Restate verbatim the span of lines below between the line with "Bi 2.425 -1.512 4.069" and the line with "Ga 3.962 4.579 6.507", including those two lines, and only that span.
------------------------------------------------
Ga -3.921 -0.106 9.642
Ga 3.921 0 9.621
Ga -1.94 3.425 9.634
Ga 1.979 3.424 9.602
Ga 5.825 3.409 9.627
Ga 5.906 -3.471 9.677
In 7.886 0.023 9.675
In 0.013 0.062 9.666
Ga -5.739 3.174 9.676
Ga -0.127 -5.88 9.94
Ga -1.234 -3.747 10.001
P -5.852 -3.353 11.975
P 2.078 -3.345 12.031
P 5.819 -3.303 11.988
P -3.971 -0.091 12.037
P 3.892 -0.044 11.972
P -1.906 3.488 12.026
P 1.852 3.508 11.977
P -0.01 6.763 12.017
P -2.028 -3.302 12.178
P -0.038 0.034 12.185
In 3.894 2.345 12.802
Ga 1.999 5.737 12.827
Ga -3.956 -4.528 12.875
Ga 3.985 -4.519 12.907
Ga -2.009 -1.1 12.937
Ga 1.959 -1.114 12.878
In -3.931 2.273 12.888
Ga -0.01 2.318 12.882
Ga -1.985 5.729 12.879
In 0.036 -4.513 12.964
P -1.941 -1.106 15.287
P 1.81 -1.103 15.262
P -0.091 2.212 15.262
Ga 1.875 1.171 16.044
Ga -0.035 -2.29 16.102
In -0.041 0.036 19.21

One interstitial P atom (BiGa24In8P32, charge +2, atomic moments summing to 0.5 μB), loosely relaxed in r2SCAN:
65
Lattice="7.9112 4.5675 6.4528 -7.9112 4.5675 6.4528 0 -9.135 6.4528" pbc="T T T"
Bi -0.087 -0.052 2.199
In 3.929 2.267 3.245
P 0.457 0.266 4.698
P -1.875 -1.084 5.631
P 1.881 -1.114 5.701
P -0.026 2.185 5.703
P -0.014 -4.598 5.757
P -3.989 2.285 5.757
P 3.988 2.302 5.76
In -3.943 -2.278 6.438
Ga 1.963 -5.694 6.459
Ga -0.039 -2.369 6.543
Ga -2.073 1.148 6.545
Ga 5.931 1.147 6.478
Ga -3.948 4.546 6.458
Ga 3.959 4.562 6.478
Ga 2.125 1.226 6.672
P -1.985 -5.583 8.837
P 1.932 -5.605 8.842
P -5.826 1.071 8.837
P -3.887 4.473 8.841
P -0.02 -2.389 8.901
P -3.947 -2.28 8.94
P 3.929 -2.287 8.946
P 5.805 1.103 8.856
P -2.078 1.175 8.903
P -0.015 4.544 8.947
P 3.859 4.473 8.856
P 2.064 1.19 8.99
Ga -0.038 -6.565 9.642
Ga 5.89 -3.429 9.637
Ga -5.704 3.249 9.642
Ga -0.024 6.815 9.635
Ga -2.022 -3.389 9.698
Ga 1.986 -3.399 9.682
Ga -3.946 -0.059 9.698
Ga 3.948 -0.056 9.727
In -0.019 -0.013 9.71
In 7.897 -0.016 9.695
Ga 5.686 3.281 9.727
Ga -1.95 3.418 9.683
Ga 1.926 3.445 9.726
In 3.936 6.846 9.695
P 5.804 -3.355 12.025
P -5.751 -3.321 11.995
P -0.002 6.701 12.024
P -2.073 -3.385 12.077
P 2.107 -3.358 12.058
P -3.968 -0.106 12.077
P 3.952 -0.098 12.09
P -1.854 3.503 12.058
P 1.892 3.469 12.089
P -0.018 -0.012 12.223
In 0.033 -4.431 12.916
Ga -1.988 -1.149 12.925
Ga 1.971 -1.128 12.922
Ga 5.919 -1.132 12.91
In -3.821 2.243 12.916
Ga 0.009 2.27 12.921
Ga 1.981 5.689 12.911
P -1.931 -1.115 15.303
P 1.88 -1.109 15.302
P -0.019 2.181 15.301
Ga 2.007 1.158 16.062
In 0.052 0.029 18.719

One interstitial P atom (BiGa24In8P32, charge -2, atomic moments summing to 0.6 μB), loosely relaxed in r2SCAN:
65
Lattice="7.9112 4.5675 6.4528 -7.9112 4.5675 6.4528 0 -9.135 6.4528" pbc="T T T"
Bi 0.01 0.111 2.515
In -0.019 -4.532 3.229
P -1.934 -1.102 5.596
P 1.922 -1.102 5.603
P 0.031 2.231 5.672
P -3.924 2.339 5.687
P 3.951 2.307 5.735
P -0.03 -4.542 5.755
Ga 1.954 -5.706 6.429
Ga -0.007 -2.264 6.442
Ga -1.965 1.157 6.409
Ga 1.987 1.151 6.435
In 0.039 4.613 6.515
Ga -2.021 -5.592 6.58
P -1.508 -6.841 8.547
P -2.926 -4.223 8.662
P 1.988 -5.568 8.809
P -4.135 -2.376 8.798
P 0.188 -2.248 8.811
P -5.798 1.095 8.795
P -2.07 1.164 8.806
P 2.069 1.215 8.802
P 5.803 1.151 8.813
P -3.897 4.486 8.814
P 3.841 4.536 8.839
P 4.035 -2.248 8.881
P -0.018 4.558 8.991
In -3.832 -6.632 9.606
Ga 2.127 -3.339 9.604
Ga -3.914 -0.126 9.627
Ga 3.917 -0.021 9.622
Ga -1.962 3.406 9.64
Ga 1.951 3.445 9.621
Ga 5.725 3.359 9.647
In 3.948 -6.844 9.678
In 0.023 0.075 9.672
Ga -5.693 3.265 9.709
Ga -0.055 -5.815 9.995
Ga -1.2 -3.702 10.031
P -5.855 -3.359 11.975
P 2.074 -3.353 12.02
P 5.804 -3.305 11.962
P -3.967 -0.111 12.021
P 3.91 -0.091 11.976
P -1.916 3.482 12.024
P 1.851 3.516 11.994
P -0.014 6.742 12.006
P -2.019 -3.287 12.197
P -0.024 0.04 12.189
In -3.948 2.258 12.849
In 3.878 2.303 12.771
Ga 2 5.749 12.836
Ga -3.95 -4.52 12.859
Ga 3.972 -4.521 12.9
Ga -1.993 -1.083 12.946
Ga 1.959 -1.129 12.878
Ga -0.013 2.321 12.88
Ga -1.99 5.721 12.88
P -1.917 -1.078 15.294
P 1.82 -1.126 15.262
P -0.078 2.231 15.258
Ga 1.851 1.136 16.048
Ga -0.034 -2.304 16.095
Ga -2.005 1.134 16.101
In -0.053 0.015 19.132

One interstitial Bi atom (Bi2Ga24In8P31, charge +1), loosely relaxed in r2SCAN:
65
Lattice="7.9112 4.5675 6.4528 -7.9112 4.5675 6.4528 0 -9.135 6.4528" pbc="T T T"
Bi 0.004 0.084 2.472
Bi -1.177 -1.844 4.281
P 1.983 -1.115 5.673
P -3.915 2.273 5.738
P 0.052 2.257 5.69
P 3.976 2.283 5.661
P 0.084 -4.58 5.786
Ga -1.9 -5.689 6.447
Ga -5.882 1.132 6.443
Ga 2.036 1.141 6.446
In -3.922 -2.26 6.515
Ga -3.938 4.545 6.451
P -1.763 -0.956 6.571
Ga -1.932 1.338 6.618
Ga 0.257 -2.344 6.789
P 5.785 0.806 8.448
P 3.625 4.618 8.575
P -1.879 -5.569 8.837
P 1.961 -5.639 8.849
P -5.78 1.16 8.83
P 2.095 1.201 8.834
P -3.862 4.47 8.829
P -3.987 -2.297 9.023
P 3.956 -2.343 8.951
P -2.03 1.221 8.956
Ga 4.943 2.879 8.967
P -0.046 4.573 8.954
P 0.078 -2.414 9.078
Ga 3.938 -0.112 9.642
In -3.862 -6.834 9.683
Ga 2.046 -3.454 9.723
Ga -5.918 -3.446 9.706
Ga -2.014 -3.387 9.734
In -7.846 0.011 9.68
Ga -3.93 -0.027 9.716
In 0.047 0.025 9.706
Ga -5.716 3.357 9.724
Ga -1.95 3.416 9.675
Ga 1.861 3.443 9.661
Ga 0.025 -6.563 9.798
P 2.064 -3.305 12.034
P 5.837 -3.338 11.993
P 4.059 -0.039 12.034
P -1.83 3.373 11.982
P 1.97 3.48 12.042
P 0.041 6.675 11.972
P -5.832 -3.414 12.086
P -2.049 -3.379 12.102
P -3.933 -0.124 12.096
P 0.059 0.007 12.216
Ga -1.972 5.593 12.617
Ga 3.913 -4.531 12.704
In 0.046 -4.5 12.916
Ga -5.904 -1.19 12.929
Ga -1.931 -1.136 12.908
Ga 2.064 -1.08 12.893
In -3.874 2.255 12.903
Ga 0.083 2.277 12.903
P -1.841 -1.08 15.282
P 1.969 -1.102 15.286
P 0.04 2.197 15.293
In -3.905 -2.286 16.066
Ga 0.058 -2.291 16.065
Ga -1.951 1.164 16.078
In -0.048 -0.068 19.048

One interstitial Bi atom (Bi2Ga24In8P31, charge +3), loosely relaxed in r2SCAN:
65
Lattice="7.9112 4.5675 6.4528 -7.9112 4.5675 6.4528 0 -9.135 6.4528" pbc="T T T"
Bi 0.108 -0.104 2.778
Bi 2.425 -1.512 4.069
P -1.943 -1.067 5.67
P -0.059 2.264 5.693
P -0.022 -4.503 5.759
P -4.065 2.317 5.784
P 3.896 2.308 5.781
Ga -1.963 -5.694 6.507
Ga 1.946 -5.619 6.469
In -3.943 -2.32 6.519
P 1.875 -0.993 6.496
Ga 5.834 1.127 6.475
Ga -2.032 1.178 6.502
Ga 3.962 4.579 6.507
Ga -0.12 -2.285 6.614
Ga 1.916 1.327 6.626
In 4.089 -2.319 6.776
Ga -5.599 3.162 7.681
P -5.851 0.922 8.576
P -3.812 4.536 8.756
P -1.922 -5.635 8.897
P 1.913 -5.571 8.854
P 5.76 1.102 8.858
P -2.065 1.178 8.864
P 3.894 4.489 8.888
P -0.053 -2.384 8.964
P -3.958 -2.31 9.01
P 2.046 1.214 8.96
P 0.014 4.564 9.013
P 4.002 -2.331 9.224
In 3.912 -6.791 9.721
Ga -2.005 -3.417 9.719
Ga -3.919 -0.052 9.654
In -0.008 0.009 9.734
In 7.852 0.012 9.69
Ga -1.909 3.394 9.676
Ga 1.953 3.409 9.701
Ga 0.037 -6.575 9.795
Ga 5.985 -3.471 9.834
Ga 1.961 -3.388 9.758
Ga 3.913 -0.034 9.778
Ga 5.67 3.244 9.77
P -5.829 -3.264 12
P 1.873 3.27 12.016
P -0.101 6.685 12.003
P 2.081 -3.358 12.127
P -1.959 -3.278 12.075
P 3.955 -0.112 12.145
P -4.008 -0.01 12.069
P -1.946 3.474 12.077
P 5.927 -3.409 12.225
P -0.041 0.002 12.24
Ga 1.82 5.442 12.642
Ga -3.862 -4.364 12.708
Ga -2.028 -1.063 12.936
Ga 1.951 -1.124 12.944
Ga -0.069 2.255 12.937
In 0.037 -4.508 12.981
P -1.934 -1.083 15.32
P 1.848 -1.081 15.315
P -0.042 2.2 15.324
Ga -0.049 -2.292 16.088
In 3.907 -2.252 16.12
Ga 1.949 1.169 16.079
In 0.128 -0.068 19.205

One interstitial Bi atom (Bi2Ga24In8P31, charge -1), loosely relaxed in r2SCAN:
65
Lattice="7.9112 4.5675 6.4528 -7.9112 4.5675 6.4528 0 -9.135 6.4528" pbc="T T T"
Bi 0.125 -0.014 2.486
P -1.843 -1.137 5.565
P -3.86 1.921 5.646
P 0.036 2.2 5.636
P 1.947 -1.142 5.683
P 0.007 -4.518 5.756
P 4.004 2.262 5.77
Ga -1.949 -5.715 6.421
Ga 0.012 -2.287 6.426
Ga 2.026 1.121 6.431
Ga -1.884 1.051 6.459
In -0.033 4.555 6.469
Ga 1.973 -5.613 6.575
P -1.869 -5.604 8.811
P 0.063 -2.336 8.785
P -5.763 1.119 8.835
P -2.009 1.14 8.836
P 5.914 1.067 8.82
P 2.11 1.164 8.815
P 3.926 4.383 8.754
P -3.911 -2.293 8.873
P -3.772 4.406 8.95
P 2.019 -5.509 8.96
P 3.968 -2.294 8.962
P 0.02 4.519 8.959
Ga -1.902 -3.348 9.578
------------------------------------------------
* **Exercise output**:
Bi 2.425 -1.512 4.069
P -1.943 -1.067 5.67
P -0.059 2.264 5.693
P -0.022 -4.503 5.759
P -4.065 2.317 5.784
P 3.896 2.308 5.781
Ga -1.963 -5.694 6.507
Ga 1.946 -5.619 6.469
In -3.943 -2.32 6.519
P 1.875 -0.993 6.496
Ga 5.834 1.127 6.475
Ga -2.032 1.178 6.502
Ga 3.962 4.579 6.507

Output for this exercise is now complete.